Exercise details: Start at the first line of the material below and retype each line through the one containing "O 2.291 6.995 -10.275", exactly.

Supplied records:
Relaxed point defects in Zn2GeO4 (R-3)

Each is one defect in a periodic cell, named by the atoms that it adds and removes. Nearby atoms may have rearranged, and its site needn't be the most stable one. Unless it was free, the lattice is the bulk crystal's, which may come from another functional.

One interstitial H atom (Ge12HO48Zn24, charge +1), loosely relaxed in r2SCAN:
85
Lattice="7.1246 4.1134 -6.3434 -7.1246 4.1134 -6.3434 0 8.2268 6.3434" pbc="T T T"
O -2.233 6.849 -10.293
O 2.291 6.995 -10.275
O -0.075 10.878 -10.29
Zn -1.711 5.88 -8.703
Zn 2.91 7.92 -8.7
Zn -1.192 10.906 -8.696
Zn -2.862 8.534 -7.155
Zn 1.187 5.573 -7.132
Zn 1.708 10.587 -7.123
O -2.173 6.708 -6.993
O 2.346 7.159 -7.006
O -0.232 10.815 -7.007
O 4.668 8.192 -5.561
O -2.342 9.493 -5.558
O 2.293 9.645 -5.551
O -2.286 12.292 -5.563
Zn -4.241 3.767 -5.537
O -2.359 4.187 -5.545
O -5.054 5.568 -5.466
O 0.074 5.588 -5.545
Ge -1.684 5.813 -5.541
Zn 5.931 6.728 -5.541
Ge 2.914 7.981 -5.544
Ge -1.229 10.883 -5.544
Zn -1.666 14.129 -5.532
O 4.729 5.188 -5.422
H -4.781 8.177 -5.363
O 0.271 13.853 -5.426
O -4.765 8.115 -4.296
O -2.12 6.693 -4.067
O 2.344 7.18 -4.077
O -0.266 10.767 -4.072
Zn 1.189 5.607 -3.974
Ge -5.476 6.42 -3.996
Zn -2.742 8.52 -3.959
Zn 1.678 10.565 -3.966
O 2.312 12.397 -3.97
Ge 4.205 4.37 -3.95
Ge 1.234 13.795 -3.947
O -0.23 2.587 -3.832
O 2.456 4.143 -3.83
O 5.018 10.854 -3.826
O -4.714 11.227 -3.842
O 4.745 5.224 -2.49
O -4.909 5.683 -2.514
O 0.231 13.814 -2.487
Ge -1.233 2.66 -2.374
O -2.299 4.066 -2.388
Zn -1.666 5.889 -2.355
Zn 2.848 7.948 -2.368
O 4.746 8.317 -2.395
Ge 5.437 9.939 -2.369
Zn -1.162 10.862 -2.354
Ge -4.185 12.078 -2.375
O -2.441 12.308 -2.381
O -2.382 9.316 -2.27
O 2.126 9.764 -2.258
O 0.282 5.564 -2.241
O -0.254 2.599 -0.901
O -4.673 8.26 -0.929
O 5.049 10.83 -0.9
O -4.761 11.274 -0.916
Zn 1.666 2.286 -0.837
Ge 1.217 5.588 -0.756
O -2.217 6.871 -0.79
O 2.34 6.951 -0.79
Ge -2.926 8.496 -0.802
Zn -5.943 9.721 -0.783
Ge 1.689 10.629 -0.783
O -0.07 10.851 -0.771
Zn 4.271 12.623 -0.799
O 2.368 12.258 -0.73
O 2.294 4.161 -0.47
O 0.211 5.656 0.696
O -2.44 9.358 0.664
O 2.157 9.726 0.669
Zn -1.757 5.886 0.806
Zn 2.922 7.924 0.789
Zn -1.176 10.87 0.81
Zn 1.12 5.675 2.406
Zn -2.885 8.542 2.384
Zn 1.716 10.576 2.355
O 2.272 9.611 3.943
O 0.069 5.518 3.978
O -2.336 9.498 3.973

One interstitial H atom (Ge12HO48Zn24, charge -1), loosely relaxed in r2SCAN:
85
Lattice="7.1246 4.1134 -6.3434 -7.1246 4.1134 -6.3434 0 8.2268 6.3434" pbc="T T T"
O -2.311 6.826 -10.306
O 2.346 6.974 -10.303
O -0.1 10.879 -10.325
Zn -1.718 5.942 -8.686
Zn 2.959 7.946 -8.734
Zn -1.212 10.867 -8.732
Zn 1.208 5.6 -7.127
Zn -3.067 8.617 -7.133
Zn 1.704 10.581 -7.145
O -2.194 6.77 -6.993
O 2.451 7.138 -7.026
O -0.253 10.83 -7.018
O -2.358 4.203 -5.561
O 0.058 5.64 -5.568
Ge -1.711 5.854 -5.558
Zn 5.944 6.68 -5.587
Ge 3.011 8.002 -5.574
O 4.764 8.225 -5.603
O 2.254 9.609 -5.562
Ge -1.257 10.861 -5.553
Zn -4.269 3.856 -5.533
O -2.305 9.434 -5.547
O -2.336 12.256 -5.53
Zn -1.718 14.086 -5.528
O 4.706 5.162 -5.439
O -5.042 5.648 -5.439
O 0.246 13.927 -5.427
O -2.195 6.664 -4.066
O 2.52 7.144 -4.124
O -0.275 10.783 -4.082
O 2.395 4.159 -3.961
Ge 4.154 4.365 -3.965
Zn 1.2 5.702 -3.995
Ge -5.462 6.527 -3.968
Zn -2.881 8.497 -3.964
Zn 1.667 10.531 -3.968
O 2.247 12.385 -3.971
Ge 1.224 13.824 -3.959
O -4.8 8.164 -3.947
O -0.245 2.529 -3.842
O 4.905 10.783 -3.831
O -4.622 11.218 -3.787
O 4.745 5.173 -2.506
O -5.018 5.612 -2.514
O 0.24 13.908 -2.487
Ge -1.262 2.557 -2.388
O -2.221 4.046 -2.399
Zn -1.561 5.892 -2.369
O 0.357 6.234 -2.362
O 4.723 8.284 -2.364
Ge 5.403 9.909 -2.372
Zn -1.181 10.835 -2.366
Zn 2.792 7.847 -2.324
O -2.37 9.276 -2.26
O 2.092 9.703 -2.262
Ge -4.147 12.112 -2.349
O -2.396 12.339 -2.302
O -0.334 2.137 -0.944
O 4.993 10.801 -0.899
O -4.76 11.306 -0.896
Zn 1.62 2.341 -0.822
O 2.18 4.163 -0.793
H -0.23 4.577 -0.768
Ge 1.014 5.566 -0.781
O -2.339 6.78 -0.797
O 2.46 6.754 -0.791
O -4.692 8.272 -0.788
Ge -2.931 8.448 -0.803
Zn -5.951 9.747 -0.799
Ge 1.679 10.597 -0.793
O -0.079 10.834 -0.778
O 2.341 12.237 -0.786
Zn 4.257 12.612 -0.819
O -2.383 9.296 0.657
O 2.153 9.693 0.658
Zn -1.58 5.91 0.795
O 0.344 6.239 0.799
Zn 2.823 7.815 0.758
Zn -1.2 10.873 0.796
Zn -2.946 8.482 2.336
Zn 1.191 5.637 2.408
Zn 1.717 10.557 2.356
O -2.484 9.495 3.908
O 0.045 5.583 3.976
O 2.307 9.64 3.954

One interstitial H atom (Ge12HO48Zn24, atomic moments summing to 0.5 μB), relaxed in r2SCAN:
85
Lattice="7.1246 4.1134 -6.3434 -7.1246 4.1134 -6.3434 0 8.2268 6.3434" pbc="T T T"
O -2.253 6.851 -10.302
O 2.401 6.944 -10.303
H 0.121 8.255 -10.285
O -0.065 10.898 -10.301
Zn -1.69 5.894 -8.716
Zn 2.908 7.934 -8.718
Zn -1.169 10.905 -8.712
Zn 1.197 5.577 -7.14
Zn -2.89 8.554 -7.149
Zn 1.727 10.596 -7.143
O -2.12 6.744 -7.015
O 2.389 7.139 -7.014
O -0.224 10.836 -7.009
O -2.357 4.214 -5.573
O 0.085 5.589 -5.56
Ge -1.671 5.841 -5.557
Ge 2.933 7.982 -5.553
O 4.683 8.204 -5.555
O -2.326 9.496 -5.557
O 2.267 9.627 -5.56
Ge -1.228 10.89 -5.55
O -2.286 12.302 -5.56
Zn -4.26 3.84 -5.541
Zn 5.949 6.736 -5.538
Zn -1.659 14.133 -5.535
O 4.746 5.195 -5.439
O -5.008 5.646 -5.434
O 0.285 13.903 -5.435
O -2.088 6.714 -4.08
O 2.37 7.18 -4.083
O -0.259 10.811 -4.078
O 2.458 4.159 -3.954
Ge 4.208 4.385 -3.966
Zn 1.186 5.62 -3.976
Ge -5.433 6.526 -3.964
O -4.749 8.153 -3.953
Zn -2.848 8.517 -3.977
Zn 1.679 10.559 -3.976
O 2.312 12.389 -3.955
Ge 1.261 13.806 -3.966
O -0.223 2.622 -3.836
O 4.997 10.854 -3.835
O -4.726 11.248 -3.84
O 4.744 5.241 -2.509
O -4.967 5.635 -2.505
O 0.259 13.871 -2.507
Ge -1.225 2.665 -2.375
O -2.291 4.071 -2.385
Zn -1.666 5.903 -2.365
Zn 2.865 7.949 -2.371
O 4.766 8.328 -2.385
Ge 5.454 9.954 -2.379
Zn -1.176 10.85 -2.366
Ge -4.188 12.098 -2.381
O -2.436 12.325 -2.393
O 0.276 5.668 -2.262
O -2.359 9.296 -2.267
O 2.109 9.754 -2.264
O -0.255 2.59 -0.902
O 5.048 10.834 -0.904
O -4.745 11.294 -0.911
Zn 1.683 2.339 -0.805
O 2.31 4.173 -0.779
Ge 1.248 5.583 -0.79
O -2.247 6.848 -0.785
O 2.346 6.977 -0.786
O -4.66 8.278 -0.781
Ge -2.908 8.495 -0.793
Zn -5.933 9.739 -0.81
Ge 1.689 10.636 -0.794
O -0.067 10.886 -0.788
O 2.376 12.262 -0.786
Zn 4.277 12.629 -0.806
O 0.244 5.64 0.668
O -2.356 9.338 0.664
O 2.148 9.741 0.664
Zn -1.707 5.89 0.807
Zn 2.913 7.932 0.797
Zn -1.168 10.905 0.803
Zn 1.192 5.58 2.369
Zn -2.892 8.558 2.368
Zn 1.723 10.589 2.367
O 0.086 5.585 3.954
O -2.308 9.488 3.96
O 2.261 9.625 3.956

Solution to this problem:
Relaxed point defects in Zn2GeO4 (R-3)

Each is one defect in a periodic cell, named by the atoms that it adds and removes. Nearby atoms may have rearranged, and its site needn't be the most stable one. Unless it was free, the lattice is the bulk crystal's, which may come from another functional.

One interstitial H atom (Ge12HO48Zn24, charge +1), loosely relaxed in r2SCAN:
85
Lattice="7.1246 4.1134 -6.3434 -7.1246 4.1134 -6.3434 0 8.2268 6.3434" pbc="T T T"
O -2.233 6.849 -10.293
O 2.291 6.995 -10.275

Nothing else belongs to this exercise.